Exercise description:
In the data that follows, find the line with "S 0 17.644 17.257"; transcribe it, every later line up to the one with "Cu 0 3.762 23.589", and that line as well, exactly and with no others.
#####
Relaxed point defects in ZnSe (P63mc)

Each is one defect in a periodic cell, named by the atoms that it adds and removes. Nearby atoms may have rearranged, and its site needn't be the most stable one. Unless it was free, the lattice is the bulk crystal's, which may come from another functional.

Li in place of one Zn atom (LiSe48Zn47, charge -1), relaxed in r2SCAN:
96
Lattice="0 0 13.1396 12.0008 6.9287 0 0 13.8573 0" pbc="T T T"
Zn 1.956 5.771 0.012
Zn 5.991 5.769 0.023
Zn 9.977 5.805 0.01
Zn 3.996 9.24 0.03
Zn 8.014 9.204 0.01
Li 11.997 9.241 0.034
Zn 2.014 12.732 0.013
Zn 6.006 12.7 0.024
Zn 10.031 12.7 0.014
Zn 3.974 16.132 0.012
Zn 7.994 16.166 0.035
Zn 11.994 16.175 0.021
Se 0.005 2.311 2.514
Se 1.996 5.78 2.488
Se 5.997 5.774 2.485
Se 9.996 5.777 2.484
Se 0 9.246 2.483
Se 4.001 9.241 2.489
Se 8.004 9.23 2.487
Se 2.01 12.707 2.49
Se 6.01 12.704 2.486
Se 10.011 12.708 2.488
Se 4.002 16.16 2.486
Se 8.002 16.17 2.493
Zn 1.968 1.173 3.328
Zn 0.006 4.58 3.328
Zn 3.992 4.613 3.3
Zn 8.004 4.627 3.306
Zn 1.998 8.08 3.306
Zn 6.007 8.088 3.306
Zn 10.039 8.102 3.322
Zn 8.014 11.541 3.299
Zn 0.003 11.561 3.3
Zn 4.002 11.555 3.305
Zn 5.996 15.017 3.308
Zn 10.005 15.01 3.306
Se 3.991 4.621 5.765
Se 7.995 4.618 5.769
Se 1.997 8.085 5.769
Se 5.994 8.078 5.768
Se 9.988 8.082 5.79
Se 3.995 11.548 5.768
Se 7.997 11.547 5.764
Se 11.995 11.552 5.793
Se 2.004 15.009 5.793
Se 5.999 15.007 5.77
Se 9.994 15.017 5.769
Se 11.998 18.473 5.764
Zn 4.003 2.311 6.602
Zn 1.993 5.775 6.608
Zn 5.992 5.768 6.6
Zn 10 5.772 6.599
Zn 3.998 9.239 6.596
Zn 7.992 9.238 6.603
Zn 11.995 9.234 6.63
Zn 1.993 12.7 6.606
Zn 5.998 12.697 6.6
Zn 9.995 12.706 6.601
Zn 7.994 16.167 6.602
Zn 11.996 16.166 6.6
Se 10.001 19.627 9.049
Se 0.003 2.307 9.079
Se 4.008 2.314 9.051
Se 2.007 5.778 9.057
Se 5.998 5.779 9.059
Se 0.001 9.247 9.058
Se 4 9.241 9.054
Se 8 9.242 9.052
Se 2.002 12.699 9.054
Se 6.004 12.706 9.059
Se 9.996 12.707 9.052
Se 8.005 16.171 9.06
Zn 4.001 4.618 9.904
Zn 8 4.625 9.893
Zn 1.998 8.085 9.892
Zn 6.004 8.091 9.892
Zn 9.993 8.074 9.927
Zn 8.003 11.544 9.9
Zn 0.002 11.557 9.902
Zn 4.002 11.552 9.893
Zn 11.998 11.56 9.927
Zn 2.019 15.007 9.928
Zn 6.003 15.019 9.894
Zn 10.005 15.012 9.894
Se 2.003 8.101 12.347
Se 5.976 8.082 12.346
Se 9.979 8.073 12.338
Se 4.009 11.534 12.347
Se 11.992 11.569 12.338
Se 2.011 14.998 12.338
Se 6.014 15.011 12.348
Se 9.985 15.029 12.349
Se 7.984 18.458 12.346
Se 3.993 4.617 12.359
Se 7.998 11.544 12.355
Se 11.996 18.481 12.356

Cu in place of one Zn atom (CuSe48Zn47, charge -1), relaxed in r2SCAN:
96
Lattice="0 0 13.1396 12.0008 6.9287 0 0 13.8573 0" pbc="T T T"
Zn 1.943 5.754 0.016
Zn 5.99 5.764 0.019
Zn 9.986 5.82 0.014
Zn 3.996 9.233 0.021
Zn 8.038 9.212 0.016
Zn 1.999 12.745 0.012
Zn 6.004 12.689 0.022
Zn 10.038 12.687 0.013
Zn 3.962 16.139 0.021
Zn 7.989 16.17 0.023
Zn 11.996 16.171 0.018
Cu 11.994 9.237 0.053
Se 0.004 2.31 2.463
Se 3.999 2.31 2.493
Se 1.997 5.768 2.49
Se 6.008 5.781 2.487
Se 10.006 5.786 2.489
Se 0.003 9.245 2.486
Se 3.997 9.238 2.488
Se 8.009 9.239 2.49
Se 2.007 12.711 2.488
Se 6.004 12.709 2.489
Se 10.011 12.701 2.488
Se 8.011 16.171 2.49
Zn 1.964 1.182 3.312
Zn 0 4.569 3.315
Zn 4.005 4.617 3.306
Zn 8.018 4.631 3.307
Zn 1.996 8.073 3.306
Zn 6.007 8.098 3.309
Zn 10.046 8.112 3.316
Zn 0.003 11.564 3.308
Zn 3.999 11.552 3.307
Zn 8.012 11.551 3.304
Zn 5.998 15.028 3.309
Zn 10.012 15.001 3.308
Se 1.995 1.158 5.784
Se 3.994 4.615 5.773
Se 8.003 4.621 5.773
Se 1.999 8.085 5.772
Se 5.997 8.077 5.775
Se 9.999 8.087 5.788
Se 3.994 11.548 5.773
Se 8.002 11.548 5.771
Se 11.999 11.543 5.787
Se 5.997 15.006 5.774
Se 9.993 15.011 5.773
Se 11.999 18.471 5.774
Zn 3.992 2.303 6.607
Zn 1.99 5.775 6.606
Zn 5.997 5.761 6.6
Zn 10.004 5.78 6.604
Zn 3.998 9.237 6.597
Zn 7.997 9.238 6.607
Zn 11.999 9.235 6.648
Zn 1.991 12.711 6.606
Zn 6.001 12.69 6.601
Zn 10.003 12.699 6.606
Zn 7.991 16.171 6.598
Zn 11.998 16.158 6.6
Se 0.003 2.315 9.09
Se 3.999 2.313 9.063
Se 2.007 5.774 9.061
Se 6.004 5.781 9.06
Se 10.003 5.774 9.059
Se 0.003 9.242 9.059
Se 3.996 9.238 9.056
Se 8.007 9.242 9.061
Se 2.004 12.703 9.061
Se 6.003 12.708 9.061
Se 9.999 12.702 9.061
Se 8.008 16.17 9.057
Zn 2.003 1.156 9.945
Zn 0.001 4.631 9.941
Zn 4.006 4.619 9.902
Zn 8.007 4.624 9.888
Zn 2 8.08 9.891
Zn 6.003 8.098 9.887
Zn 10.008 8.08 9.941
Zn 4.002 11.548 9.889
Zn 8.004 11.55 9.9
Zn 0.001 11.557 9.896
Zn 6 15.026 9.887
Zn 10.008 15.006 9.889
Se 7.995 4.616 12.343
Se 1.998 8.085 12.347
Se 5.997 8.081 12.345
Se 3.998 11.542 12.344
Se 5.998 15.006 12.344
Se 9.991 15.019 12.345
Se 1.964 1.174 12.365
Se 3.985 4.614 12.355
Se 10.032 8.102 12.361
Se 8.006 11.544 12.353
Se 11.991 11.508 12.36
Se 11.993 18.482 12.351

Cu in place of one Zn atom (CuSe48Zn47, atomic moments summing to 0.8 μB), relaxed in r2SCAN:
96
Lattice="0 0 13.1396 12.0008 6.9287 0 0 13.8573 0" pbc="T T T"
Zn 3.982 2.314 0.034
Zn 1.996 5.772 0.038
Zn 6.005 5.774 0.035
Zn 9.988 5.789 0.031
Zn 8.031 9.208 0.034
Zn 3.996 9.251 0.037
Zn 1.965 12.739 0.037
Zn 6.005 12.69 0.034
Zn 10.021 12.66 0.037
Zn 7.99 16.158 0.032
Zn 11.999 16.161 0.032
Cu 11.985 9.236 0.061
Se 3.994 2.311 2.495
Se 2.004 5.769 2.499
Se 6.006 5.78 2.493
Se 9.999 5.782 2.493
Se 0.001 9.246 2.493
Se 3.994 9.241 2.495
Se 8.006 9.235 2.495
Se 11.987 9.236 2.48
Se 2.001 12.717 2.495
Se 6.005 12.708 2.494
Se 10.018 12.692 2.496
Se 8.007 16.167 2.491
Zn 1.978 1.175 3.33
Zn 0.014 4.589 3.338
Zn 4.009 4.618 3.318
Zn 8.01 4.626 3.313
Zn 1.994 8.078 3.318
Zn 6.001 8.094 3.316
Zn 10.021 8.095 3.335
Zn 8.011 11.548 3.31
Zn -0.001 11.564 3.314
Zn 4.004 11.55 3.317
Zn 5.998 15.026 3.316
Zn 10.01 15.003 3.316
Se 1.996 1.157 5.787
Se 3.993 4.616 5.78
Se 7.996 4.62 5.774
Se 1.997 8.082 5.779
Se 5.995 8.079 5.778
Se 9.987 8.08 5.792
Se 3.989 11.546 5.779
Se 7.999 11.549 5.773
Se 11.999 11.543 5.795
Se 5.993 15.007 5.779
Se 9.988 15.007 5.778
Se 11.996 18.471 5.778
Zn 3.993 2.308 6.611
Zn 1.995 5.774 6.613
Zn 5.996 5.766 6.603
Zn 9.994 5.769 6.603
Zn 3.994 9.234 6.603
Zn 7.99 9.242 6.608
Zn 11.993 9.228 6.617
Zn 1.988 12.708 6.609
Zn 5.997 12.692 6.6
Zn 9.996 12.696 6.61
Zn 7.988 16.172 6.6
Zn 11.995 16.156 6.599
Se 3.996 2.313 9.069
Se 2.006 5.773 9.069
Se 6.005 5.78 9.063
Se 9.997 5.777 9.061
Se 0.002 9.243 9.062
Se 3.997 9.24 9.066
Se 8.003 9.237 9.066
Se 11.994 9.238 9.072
#####
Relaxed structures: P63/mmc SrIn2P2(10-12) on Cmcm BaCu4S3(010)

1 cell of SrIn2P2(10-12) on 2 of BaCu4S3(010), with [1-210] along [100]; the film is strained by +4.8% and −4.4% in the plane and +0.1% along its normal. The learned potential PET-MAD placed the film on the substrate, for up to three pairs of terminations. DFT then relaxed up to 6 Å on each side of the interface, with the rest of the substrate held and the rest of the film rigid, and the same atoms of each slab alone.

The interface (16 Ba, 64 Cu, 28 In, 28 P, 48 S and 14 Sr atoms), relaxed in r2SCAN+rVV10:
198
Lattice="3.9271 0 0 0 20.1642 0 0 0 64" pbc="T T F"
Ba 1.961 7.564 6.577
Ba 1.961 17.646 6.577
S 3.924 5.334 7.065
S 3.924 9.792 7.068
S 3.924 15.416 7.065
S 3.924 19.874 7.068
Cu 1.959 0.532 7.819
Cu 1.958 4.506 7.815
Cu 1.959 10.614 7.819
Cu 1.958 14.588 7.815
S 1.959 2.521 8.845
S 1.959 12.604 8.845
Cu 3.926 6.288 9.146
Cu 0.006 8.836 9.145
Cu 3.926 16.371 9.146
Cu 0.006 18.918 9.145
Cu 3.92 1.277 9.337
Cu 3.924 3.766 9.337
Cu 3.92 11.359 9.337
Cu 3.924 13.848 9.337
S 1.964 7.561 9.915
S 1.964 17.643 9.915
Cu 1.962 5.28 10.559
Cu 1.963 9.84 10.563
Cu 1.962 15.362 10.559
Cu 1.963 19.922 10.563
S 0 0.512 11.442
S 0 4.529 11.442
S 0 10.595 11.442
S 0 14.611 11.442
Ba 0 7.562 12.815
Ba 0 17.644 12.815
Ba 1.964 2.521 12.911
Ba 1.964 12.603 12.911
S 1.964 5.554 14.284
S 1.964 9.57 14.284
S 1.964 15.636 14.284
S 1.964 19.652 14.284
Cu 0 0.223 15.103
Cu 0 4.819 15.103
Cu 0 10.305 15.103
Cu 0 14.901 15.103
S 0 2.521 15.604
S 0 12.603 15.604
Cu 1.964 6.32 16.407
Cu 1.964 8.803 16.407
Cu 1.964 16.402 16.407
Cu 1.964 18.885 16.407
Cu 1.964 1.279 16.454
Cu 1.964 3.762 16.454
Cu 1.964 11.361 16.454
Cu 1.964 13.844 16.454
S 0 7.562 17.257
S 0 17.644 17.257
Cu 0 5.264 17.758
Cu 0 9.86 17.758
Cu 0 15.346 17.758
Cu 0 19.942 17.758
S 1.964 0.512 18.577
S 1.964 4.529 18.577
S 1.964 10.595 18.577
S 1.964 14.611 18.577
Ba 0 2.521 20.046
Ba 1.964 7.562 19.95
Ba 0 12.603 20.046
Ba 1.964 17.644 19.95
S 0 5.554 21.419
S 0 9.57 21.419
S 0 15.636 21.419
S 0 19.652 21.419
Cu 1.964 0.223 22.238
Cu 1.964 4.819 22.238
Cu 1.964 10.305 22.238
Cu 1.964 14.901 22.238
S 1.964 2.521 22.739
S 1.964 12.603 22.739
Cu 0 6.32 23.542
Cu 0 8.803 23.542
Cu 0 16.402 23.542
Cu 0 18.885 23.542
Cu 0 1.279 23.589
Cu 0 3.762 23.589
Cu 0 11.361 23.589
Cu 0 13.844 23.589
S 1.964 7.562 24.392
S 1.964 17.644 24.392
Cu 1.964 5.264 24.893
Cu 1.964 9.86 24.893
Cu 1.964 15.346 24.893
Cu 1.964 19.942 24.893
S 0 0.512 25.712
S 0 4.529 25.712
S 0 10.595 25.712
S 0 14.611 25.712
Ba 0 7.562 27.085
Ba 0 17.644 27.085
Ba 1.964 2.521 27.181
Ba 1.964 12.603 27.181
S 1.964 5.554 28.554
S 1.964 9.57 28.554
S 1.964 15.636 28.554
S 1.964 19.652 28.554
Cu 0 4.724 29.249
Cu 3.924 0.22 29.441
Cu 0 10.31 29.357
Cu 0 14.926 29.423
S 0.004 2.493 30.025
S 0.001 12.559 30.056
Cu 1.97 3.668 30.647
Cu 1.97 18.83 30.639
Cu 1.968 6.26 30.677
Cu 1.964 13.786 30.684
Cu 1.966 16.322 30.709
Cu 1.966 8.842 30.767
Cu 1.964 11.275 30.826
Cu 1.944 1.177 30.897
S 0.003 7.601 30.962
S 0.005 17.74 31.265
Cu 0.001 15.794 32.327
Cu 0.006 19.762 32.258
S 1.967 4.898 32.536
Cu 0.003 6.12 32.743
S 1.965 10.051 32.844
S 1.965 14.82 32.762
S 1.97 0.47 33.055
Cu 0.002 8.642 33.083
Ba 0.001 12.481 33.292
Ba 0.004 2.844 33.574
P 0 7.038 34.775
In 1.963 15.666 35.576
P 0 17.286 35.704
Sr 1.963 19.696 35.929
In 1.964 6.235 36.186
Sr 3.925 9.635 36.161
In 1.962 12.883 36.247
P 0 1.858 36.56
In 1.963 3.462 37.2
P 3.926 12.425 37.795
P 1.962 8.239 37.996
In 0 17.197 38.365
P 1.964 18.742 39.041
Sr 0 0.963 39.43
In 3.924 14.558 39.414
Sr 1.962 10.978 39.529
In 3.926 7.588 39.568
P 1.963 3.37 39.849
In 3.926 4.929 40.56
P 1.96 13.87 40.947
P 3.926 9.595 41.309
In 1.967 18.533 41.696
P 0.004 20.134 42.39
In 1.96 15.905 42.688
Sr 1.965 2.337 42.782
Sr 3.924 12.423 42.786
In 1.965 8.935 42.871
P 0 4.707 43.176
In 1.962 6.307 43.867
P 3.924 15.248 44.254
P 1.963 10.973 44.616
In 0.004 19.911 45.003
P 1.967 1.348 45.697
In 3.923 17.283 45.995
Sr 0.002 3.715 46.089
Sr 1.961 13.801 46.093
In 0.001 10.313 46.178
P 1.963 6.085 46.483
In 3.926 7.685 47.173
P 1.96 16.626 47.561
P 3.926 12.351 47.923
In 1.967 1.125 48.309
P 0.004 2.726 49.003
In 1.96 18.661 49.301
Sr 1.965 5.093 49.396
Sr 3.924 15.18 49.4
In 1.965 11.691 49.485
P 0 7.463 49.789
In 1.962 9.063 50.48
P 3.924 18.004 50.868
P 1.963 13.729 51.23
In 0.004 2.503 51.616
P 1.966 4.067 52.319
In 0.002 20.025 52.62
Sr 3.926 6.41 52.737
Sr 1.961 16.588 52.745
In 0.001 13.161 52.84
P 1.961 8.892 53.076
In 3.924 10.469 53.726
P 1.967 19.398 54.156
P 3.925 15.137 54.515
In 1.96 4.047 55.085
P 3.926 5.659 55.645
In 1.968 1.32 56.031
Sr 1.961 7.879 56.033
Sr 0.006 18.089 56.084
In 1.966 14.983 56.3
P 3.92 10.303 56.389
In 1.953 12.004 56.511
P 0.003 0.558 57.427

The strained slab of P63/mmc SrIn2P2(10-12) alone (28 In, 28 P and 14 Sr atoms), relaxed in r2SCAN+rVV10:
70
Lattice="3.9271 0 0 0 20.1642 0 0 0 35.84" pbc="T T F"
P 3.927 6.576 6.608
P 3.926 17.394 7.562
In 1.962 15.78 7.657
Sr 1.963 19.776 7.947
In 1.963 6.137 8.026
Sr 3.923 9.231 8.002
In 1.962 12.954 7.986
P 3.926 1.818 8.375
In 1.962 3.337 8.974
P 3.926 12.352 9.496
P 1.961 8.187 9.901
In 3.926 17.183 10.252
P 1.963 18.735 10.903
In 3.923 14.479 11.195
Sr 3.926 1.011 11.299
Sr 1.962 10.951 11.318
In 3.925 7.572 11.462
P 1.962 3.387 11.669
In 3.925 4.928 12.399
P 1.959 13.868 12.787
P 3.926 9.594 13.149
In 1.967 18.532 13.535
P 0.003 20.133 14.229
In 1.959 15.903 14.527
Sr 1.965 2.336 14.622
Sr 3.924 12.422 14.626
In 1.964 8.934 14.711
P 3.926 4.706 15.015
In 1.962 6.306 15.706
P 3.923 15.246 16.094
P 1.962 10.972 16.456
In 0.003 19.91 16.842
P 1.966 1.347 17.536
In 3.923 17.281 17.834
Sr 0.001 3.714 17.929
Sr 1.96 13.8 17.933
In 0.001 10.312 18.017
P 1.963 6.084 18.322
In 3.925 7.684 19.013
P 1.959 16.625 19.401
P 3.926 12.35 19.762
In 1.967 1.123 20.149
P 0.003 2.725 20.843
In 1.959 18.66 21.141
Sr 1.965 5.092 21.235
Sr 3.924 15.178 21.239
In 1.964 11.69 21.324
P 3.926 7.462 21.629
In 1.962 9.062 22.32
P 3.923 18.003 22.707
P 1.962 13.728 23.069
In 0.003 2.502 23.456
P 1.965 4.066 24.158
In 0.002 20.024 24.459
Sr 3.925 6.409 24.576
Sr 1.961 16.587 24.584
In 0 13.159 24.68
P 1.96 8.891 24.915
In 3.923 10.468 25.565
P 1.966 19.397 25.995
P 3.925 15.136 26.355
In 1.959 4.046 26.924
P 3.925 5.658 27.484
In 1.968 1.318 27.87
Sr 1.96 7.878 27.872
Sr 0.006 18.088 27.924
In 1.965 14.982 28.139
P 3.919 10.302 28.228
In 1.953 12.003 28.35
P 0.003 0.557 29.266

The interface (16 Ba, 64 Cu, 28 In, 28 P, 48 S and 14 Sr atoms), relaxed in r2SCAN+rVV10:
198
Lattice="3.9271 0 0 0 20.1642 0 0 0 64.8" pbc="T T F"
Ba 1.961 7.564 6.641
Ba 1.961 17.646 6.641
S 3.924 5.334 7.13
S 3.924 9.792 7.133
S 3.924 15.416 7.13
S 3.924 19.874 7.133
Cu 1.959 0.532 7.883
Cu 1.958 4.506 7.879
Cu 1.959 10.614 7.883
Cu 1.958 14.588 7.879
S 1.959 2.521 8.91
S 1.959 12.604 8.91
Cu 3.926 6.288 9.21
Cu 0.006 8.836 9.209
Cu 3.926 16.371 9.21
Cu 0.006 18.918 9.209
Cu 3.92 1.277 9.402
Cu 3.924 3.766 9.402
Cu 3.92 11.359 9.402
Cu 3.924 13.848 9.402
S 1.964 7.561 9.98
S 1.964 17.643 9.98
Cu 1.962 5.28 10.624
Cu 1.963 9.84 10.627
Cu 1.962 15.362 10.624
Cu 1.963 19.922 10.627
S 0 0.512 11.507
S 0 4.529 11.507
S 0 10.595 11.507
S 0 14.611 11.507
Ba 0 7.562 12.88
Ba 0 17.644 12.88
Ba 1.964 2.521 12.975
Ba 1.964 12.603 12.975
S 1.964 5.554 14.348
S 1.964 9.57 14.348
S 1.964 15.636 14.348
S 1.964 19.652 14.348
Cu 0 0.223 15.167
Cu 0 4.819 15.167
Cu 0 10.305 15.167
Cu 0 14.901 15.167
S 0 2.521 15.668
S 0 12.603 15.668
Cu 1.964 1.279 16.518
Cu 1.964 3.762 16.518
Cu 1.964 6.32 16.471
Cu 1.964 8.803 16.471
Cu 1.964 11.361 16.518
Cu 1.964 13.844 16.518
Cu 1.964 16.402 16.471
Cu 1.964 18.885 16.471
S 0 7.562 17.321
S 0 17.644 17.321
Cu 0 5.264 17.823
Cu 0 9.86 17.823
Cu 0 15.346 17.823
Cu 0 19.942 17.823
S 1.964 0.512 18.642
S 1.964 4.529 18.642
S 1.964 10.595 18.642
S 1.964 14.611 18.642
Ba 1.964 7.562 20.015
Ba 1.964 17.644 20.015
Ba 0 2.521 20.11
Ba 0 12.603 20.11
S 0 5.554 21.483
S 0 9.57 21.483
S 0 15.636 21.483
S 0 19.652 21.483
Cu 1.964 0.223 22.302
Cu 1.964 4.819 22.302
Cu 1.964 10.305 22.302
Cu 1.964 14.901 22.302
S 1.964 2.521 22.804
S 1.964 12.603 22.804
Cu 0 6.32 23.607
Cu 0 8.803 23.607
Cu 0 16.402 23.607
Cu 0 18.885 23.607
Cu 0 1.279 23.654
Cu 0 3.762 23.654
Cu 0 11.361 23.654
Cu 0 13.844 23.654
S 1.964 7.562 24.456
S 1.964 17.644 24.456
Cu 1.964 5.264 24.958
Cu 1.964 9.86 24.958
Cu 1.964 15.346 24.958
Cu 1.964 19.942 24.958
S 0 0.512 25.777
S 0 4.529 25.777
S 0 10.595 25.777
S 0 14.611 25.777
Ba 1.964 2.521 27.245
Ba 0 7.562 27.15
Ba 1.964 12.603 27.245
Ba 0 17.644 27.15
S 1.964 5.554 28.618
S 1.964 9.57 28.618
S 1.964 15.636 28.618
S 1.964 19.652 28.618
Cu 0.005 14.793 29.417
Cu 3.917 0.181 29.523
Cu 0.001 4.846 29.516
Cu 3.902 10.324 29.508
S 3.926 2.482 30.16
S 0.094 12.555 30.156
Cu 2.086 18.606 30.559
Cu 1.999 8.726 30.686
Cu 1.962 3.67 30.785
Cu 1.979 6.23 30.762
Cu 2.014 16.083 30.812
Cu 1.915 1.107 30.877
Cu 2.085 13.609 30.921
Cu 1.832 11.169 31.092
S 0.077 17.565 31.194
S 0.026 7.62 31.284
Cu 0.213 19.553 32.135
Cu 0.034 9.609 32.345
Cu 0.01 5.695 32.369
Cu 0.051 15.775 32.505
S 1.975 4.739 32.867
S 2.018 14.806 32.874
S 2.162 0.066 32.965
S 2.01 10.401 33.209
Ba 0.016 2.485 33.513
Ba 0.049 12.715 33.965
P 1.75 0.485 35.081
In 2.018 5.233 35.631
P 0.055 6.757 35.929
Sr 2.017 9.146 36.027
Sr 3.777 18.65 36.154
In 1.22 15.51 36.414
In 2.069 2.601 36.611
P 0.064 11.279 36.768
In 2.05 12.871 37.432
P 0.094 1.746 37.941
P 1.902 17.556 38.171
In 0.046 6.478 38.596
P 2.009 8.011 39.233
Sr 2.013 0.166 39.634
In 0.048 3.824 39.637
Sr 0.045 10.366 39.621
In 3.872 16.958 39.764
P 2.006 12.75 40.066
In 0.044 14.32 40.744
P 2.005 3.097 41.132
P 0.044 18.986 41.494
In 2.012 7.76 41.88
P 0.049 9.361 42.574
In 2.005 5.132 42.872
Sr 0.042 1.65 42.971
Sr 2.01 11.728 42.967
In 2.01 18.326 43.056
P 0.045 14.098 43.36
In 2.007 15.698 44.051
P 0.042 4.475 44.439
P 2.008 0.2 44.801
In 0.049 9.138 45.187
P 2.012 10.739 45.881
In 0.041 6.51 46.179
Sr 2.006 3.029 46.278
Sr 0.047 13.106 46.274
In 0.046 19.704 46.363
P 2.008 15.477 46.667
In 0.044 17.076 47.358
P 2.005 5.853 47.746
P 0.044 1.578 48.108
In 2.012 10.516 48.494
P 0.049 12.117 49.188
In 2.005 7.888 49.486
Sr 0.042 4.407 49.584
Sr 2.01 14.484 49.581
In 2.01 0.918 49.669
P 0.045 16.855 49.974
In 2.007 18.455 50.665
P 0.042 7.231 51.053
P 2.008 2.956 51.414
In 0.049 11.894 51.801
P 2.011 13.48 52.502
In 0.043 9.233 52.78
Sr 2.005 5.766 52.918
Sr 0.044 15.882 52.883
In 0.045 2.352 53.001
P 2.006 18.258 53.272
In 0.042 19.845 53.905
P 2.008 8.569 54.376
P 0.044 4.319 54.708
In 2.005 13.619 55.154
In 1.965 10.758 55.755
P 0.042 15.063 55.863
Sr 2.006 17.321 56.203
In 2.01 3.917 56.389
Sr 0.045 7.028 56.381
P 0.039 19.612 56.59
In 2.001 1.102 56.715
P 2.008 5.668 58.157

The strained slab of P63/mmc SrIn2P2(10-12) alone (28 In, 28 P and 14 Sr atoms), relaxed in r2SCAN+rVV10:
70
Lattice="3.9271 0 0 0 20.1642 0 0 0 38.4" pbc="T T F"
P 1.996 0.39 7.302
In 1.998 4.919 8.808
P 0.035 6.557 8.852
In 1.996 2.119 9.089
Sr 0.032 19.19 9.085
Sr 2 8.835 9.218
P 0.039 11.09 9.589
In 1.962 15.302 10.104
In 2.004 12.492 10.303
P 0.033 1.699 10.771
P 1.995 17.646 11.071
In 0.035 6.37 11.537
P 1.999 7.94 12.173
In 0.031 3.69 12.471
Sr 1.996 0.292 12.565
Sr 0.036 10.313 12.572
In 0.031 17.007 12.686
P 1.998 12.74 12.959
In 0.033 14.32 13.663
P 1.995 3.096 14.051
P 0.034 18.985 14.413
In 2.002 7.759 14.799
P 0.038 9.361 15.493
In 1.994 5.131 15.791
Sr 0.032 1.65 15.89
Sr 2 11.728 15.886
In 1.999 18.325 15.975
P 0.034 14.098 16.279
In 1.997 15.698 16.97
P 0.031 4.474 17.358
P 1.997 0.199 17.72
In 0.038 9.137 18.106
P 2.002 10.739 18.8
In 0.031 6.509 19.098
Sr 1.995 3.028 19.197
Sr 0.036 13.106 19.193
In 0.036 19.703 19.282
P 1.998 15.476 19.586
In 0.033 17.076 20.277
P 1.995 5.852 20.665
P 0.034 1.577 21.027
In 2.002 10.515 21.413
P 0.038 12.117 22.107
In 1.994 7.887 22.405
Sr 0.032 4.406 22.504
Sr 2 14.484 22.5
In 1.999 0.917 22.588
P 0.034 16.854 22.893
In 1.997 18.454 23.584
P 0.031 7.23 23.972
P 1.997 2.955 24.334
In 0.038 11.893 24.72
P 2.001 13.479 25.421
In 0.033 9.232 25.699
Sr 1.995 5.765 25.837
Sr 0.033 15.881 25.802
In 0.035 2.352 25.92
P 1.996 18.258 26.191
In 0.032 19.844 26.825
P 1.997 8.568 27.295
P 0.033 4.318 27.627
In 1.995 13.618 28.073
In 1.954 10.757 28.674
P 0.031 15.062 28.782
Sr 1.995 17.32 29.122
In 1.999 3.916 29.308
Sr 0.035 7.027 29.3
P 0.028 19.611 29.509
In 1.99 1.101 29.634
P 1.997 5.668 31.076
#####
Reply:
S 0 17.644 17.257
Cu 0 5.264 17.758
Cu 0 9.86 17.758
Cu 0 15.346 17.758
Cu 0 19.942 17.758
S 1.964 0.512 18.577
S 1.964 4.529 18.577
S 1.964 10.595 18.577
S 1.964 14.611 18.577
Ba 0 2.521 20.046
Ba 1.964 7.562 19.95
Ba 0 12.603 20.046
Ba 1.964 17.644 19.95
S 0 5.554 21.419
S 0 9.57 21.419
S 0 15.636 21.419
S 0 19.652 21.419
Cu 1.964 0.223 22.238
Cu 1.964 4.819 22.238
Cu 1.964 10.305 22.238
Cu 1.964 14.901 22.238
S 1.964 2.521 22.739
S 1.964 12.603 22.739
Cu 0 6.32 23.542
Cu 0 8.803 23.542
Cu 0 16.402 23.542
Cu 0 18.885 23.542
Cu 0 1.279 23.589
Cu 0 3.762 23.589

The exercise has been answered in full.